■ **Task goal**: Starting at the line that holds "strained by +2.4%" and stopping at the line that holds "uniaxial strain along", restate the records below word for word, with both of those lines included.

■ **Record set**:
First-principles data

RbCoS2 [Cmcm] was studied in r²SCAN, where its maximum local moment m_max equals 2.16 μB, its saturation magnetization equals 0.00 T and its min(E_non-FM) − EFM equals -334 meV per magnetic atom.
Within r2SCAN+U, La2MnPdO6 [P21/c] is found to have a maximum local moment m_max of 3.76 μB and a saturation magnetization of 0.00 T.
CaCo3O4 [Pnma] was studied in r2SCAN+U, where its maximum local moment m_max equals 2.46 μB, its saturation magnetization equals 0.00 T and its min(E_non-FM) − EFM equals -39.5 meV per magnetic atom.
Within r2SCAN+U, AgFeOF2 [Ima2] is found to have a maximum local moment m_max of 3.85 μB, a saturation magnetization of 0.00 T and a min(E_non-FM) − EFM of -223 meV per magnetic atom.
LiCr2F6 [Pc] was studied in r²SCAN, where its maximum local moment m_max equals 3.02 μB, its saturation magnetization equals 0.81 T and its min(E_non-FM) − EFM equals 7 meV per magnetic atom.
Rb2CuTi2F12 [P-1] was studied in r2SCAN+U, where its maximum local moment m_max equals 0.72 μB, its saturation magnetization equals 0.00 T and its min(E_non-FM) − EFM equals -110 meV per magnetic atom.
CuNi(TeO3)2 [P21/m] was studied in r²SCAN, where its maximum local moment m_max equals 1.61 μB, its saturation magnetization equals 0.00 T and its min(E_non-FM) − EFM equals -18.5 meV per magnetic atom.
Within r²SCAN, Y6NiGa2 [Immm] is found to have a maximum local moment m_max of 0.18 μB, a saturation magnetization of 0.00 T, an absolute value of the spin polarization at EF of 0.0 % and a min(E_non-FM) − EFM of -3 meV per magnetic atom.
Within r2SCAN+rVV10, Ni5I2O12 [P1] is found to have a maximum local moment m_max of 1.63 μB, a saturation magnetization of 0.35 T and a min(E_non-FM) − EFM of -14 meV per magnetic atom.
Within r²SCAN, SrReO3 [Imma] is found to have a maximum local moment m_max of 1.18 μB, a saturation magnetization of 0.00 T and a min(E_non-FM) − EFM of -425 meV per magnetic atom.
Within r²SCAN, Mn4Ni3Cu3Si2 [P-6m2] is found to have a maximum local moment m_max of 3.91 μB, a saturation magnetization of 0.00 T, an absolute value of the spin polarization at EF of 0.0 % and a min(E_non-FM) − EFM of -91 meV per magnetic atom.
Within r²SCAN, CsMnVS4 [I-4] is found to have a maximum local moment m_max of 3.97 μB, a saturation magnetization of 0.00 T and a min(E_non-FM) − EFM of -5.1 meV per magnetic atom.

==

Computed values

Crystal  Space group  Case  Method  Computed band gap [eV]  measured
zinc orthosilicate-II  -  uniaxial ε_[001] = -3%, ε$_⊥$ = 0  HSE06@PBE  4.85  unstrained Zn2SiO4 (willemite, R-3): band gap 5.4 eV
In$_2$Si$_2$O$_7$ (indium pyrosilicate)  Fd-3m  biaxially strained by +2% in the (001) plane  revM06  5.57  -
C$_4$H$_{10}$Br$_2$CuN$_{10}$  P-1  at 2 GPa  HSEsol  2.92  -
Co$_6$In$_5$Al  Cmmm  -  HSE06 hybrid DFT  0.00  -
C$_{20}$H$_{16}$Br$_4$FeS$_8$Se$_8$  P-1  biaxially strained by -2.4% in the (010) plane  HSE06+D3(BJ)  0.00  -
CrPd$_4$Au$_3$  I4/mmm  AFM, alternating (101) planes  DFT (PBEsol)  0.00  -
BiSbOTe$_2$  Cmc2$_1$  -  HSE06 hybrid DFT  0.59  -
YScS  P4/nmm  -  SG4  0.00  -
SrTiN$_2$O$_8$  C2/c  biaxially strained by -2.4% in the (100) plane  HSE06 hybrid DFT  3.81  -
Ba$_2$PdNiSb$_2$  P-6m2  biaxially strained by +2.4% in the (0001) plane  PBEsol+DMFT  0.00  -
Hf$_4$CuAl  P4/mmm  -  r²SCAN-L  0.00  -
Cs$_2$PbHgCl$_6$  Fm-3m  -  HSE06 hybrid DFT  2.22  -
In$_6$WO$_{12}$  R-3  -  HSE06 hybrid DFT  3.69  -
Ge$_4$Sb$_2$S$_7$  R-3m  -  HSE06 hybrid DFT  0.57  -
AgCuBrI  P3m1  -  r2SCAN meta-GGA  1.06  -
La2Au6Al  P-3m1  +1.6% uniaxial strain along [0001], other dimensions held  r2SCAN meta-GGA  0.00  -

■ **Solution to the exercise**:
Ba$_2$PdNiSb$_2$  P-6m2  biaxially strained by +2.4% in the (0001) plane  PBEsol+DMFT  0.00  -
Hf$_4$CuAl  P4/mmm  -  r²SCAN-L  0.00  -
Cs$_2$PbHgCl$_6$  Fm-3m  -  HSE06 hybrid DFT  2.22  -
In$_6$WO$_{12}$  R-3  -  HSE06 hybrid DFT  3.69  -
Ge$_4$Sb$_2$S$_7$  R-3m  -  HSE06 hybrid DFT  0.57  -
AgCuBrI  P3m1  -  r2SCAN meta-GGA  1.06  -
La2Au6Al  P-3m1  +1.6% uniaxial strain along [0001], other dimensions held  r2SCAN meta-GGA  0.00  -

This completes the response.